**WHAT THE EXERCISE ASKS**. Among the lines of data below, reproduce only those from the one with "-0.590 GPa |" through the one with "1.371 GPa |", exactly as they stand, both ends included.

**THE DATA**.
►
First-principles data

| formula | space group | system | method | remark | result |
|---|---|---|---|---|---|
| MgCaBa | I4mm | (110) in-plane biaxial strain of -1% | PET-OMat-S (machine-learned potential) | - | strain-induced change in total energy 0.938 meV/atom; mean in-plane stress (negative in compression) -0.357 GPa |
| Na2HgSe2 | I4/mmm | +0.8% biaxial strain in the (001) plane | PET-OMat-S (machine-learned potential) | - | strain-induced change in total energy 0.517 meV/atom; mean in-plane stress (negative in compression) 0.331 GPa |
| Li2Ga2Se3Te | C2 | -1% biaxial strain in the (010) plane | DFT-r2SCAN | - | strain-induced change in total energy 0.898 meV/atom; mean in-plane stress (negative in compression) -0.590 GPa |
| lithium niobite (NbLiO2) | - | ε_[11-20] = -3%, uniaxial | PET-OMat-S+D3(BJ) (machine-learned potential) | - | strain-induced change in total energy 10.93 meV/atom; stress along the uniaxial loading direction (positive for tension) -12.24 GPa |
| Rb2K2SeS | Pmn21 | -1% biaxial strain in the (010) plane | DFT-r2SCAN | - | strain-induced change in total energy 0.840 meV/atom; mean in-plane stress (negative in compression) -0.396 GPa |
| TiSi3C4 | Pmm2 | (001) in-plane biaxial strain of +0.5% | SevenNet-l3i5 (machine-learned potential) | - | strain-induced change in total energy 0.401 meV/atom; mean in-plane stress (negative in compression) 1.169 GPa |
| kesterite Cu2ZnGeS4 | I-4 | +1.5% biaxial strain in the (110) plane | MACE-MPA-0+D3(BJ) (machine-learned potential) | - | strain-induced change in total energy 3.658 meV/atom; mean in-plane stress (negative in compression) 2.109 GPa |
| Al2B2P3As | P3m1 | +3% shear, axes [0001] and [11-20] | BEEF-vdW | - | strain-induced change in total energy 2.140 meV/atom; τ 1.371 GPa |
| BaSb2Al2O7 | R32 | ε_[11-20] = +2.4%, uniaxial | PET-OMat-S (machine-learned potential) | - | strain-induced change in total energy 2.909 meV/atom; stress along the uniaxial loading direction (positive for tension) 2.192 GPa |
| InY5N6 | P2/m | (010) in-plane biaxial strain of +2.4% | PET-OMat-S (machine-learned potential) | - | strain-induced change in total energy 15.89 meV/atom; mean in-plane stress (negative in compression) 7.209 GPa |
| ThNBr | P4/nmm | -1.5% biaxial strain in the (001) plane | DFT-PBEsol | doubtful: it relaxed to a cell whose proportions differ from the given one's by over 8% | strain-induced change in total energy 3.966 meV/atom; mean in-plane stress (negative in compression) -1.988 GPa |
| RbLiCl2 | P4/nmm | +2.4% uniaxial strain along [001] | DFT-r2SCAN | - | strain-induced change in total energy 1.752 meV/atom; stress along the uniaxial loading direction (positive for tension) 0.862 GPa |
| alpha-Bi2SeO5 | - | biaxially strained by +4.5% in the (001) plane, cell otherwise fixed | r2SCAN+D3(BJ) | - | strain-induced change in total energy 16.03 meV/atom; mean in-plane stress (negative in compression) 2.913 GPa |
| NbHfLaO6 | P-31c | (0001) in-plane biaxial strain of -1% | r2SCAN-L | - | strain-induced change in total energy 2.848 meV/atom; mean in-plane stress (negative in compression) -2.963 GPa |
| SrCO3 | R3m | -2.25% biaxial strain in the (11-20) plane, other dimensions held | DFT-r2SCAN | - | strain-induced change in total energy 6.939 meV/atom; mean in-plane stress (negative in compression) -3.545 GPa |
| SnGeSi | P-3m1 | (0001) in-plane biaxial strain of +4.5% | GFN1-xTB (tight binding) | - | strain-induced change in total energy 32.79 meV/atom; mean in-plane stress (negative in compression) 4.469 GPa |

Computed values

r2SCAN predicts that the Na2Mg(CO3)2(01-12) surface (R-3, No. 148) (top layer O, then Na) has a shift of the outer O atoms toward the vacuum, relative to the slab midplane of 0.09 Å. r2SCAN with HSE06 band edges predicts that Li on Zn's site in Zn2WO4 (C2/c) (in the growth that favours it most) has an E_form (E_F at midgap) of 0.80 eV. r2SCAN gives the RhGa3(100) surface (P42/mnm, No. 136) (top layer 2 Ga, then Rh) a work function of 4.02 eV. r2SCAN predicts that the InSb(P2O7)2(001) surface (Pna21, No. 33) (top layer O, then O and O, from the bulk band edges) has an electron affinity (EA) of 6.18 eV. r2SCAN with HSE06 band edges predicts that an oxygen self-interstitial in Ba2SrSeO6 (Fm-3m, No. 225) (defect formation energy minimized over growth conditions) (remark: further charges may be stable) has a formation energy at the VBM for charge state 0 of 2.70 eV, a formation energy at the VBM for charge state -1 of 6.19 eV and a formation energy at the VBM for charge state -2 of 9.74 eV. HSE06 predicts that zinc interstitial migration in orthorhombic Si2N2O (+2 charge state) (remark: this method missed its lab check) has a migration barrier along [0 0 1] of 0.60 eV. r2SCAN+rVV10 predicts that the MnSn4Te5(100) surface (I4, No. 79) (top layer Te, then Sn) has a m_loc of the uppermost Mn sites of 4.41 Bohr magnetons. HSE06 gives the sodium–potassium complex (Na_Sn–K_Sn) in α-SnO (P4/nmm, No. 129) a binding energy (positive means attraction) for (K_Sn-Na_Sn)^2- from K_Sn^- + Na_Sn^- of -0.16 eV.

Computed values

With r²SCAN+U shifted to the HSE06 gap, we obtain for SrTiF5 in C2/c an index of refraction at 589 nm along a principal axis tilted 40° from a of 1.53, a real part of the refractive index for E ∥ b at 589 nm of 1.55 and a n(589 nm) at 47° from c of 1.56.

DFT results

When C40 VSi2 (space group P6422) (-1.5% uniaxial strain along [11-20]) is calculated with rev-vdW-DF2, the density of states within about 0.2 eV of the Fermi energy is 0.587 states/eV per atom.

We ran PBEsol+D3(BJ) on zinc-blende GaBi (space group F-43m) and found that its density of states within about 0.2 eV of the Fermi energy is 0.083 states/eV per atom, its Voigt–Reuss–Hill shear modulus is 21.87 GPa, its E_Hill is 56.85 GPa, its second-order elastic constant C11 is 66.83 GPa, its second-order elastic constant C12 is 37.53 GPa and its second-order elastic constant C44 is 28.61 GPa.

We ran revTPSS on B2 CoAl (under 5 GPa) and found that its density of states within about 0.2 eV of the Fermi energy is 0.355 states/eV per atom.

When Mg2Pb (space group Fm-3m) (ε_[110] = -2%, uniaxial) is calculated with PBE, the density of states within about 0.2 eV of the Fermi energy is 0.103 states/eV per atom, the strain-induced change in total energy is 2.478 meV per atom and the σ (uniaxial, tension positive) is -1.131 GPa.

[r2SCAN with HSE06 band edges] Li2CdSiS4 [Pmn2_1, no. 31], P substituting for Si (P_Si): emission width at 300 K (hole capture at charge -1) = 0.68 eV
[r2SCAN with HSE06 band edges] GaAs, As-on-Ga antisite (As_Ga): emission width at 300 K (hole capture at charge 0) = 0.23 eV
[HSE06] 2H-MoS2, N interstitial (N_i): emission width at 300 K (hole capture at charge -1) = 0.17 eV
[r2SCAN with HSE06 band edges] ordered Hf0.75Zr0.25O2 [I-42m, no. 121], Al substituting for Zr (Al_Zr): emission width at 300 K (electron capture at charge 0) = 0.84 eV
[r2SCAN with HSE06 band edges] pyrochlore Lu2Sn2O7, interstitial Sn (Sn_i) (remark: further charges may be stable): emission width at 300 K (electron capture at charge +3) = 0.70 eV
[r2SCAN with HSE06 band edges] Sr2InTaO6 [P2_1/c, no. 14], La substituting for Sr (La_Sr): emission width at 300 K (hole capture at charge 0) = 0.68 eV
[r2SCAN with HSE06 band edges] Cu2ZnSiSe2S2 [C2], S vacancy (remark: further charges may be stable): emission width at 300 K (hole capture at charge -1) = 0.26 eV
[r2SCAN with HSE06 band edges] Sr2(CN2)Cl2 [C2/m, no. 12], N-on-Cl antisite (N_Cl) (remark: further charges may be stable): emission width at 300 K (electron capture at charge 0) = 0.63 eV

Simulation summary

Task: estimate the ωB97X-D3(BJ) result for the product complex that precedes separation into CH3CHSH and Si(OH)(OSiH3)3 in the vapor-phase CH3CH2SH + Si(O)(OSiH3)3 reaction (doublet; second reactant: a molecular model of a non-bridging oxygen, which is an Si-O radical; surface modeled: silica).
◄
**EXERCISE RESULT**.
| Li2Ga2Se3Te | C2 | -1% biaxial strain in the (010) plane | DFT-r2SCAN | - | strain-induced change in total energy 0.898 meV/atom; mean in-plane stress (negative in compression) -0.590 GPa |
| lithium niobite (NbLiO2) | - | ε_[11-20] = -3%, uniaxial | PET-OMat-S+D3(BJ) (machine-learned potential) | - | strain-induced change in total energy 10.93 meV/atom; stress along the uniaxial loading direction (positive for tension) -12.24 GPa |
| Rb2K2SeS | Pmn21 | -1% biaxial strain in the (010) plane | DFT-r2SCAN | - | strain-induced change in total energy 0.840 meV/atom; mean in-plane stress (negative in compression) -0.396 GPa |
| TiSi3C4 | Pmm2 | (001) in-plane biaxial strain of +0.5% | SevenNet-l3i5 (machine-learned potential) | - | strain-induced change in total energy 0.401 meV/atom; mean in-plane stress (negative in compression) 1.169 GPa |
| kesterite Cu2ZnGeS4 | I-4 | +1.5% biaxial strain in the (110) plane | MACE-MPA-0+D3(BJ) (machine-learned potential) | - | strain-induced change in total energy 3.658 meV/atom; mean in-plane stress (negative in compression) 2.109 GPa |
| Al2B2P3As | P3m1 | +3% shear, axes [0001] and [11-20] | BEEF-vdW | - | strain-induced change in total energy 2.140 meV/atom; τ 1.371 GPa |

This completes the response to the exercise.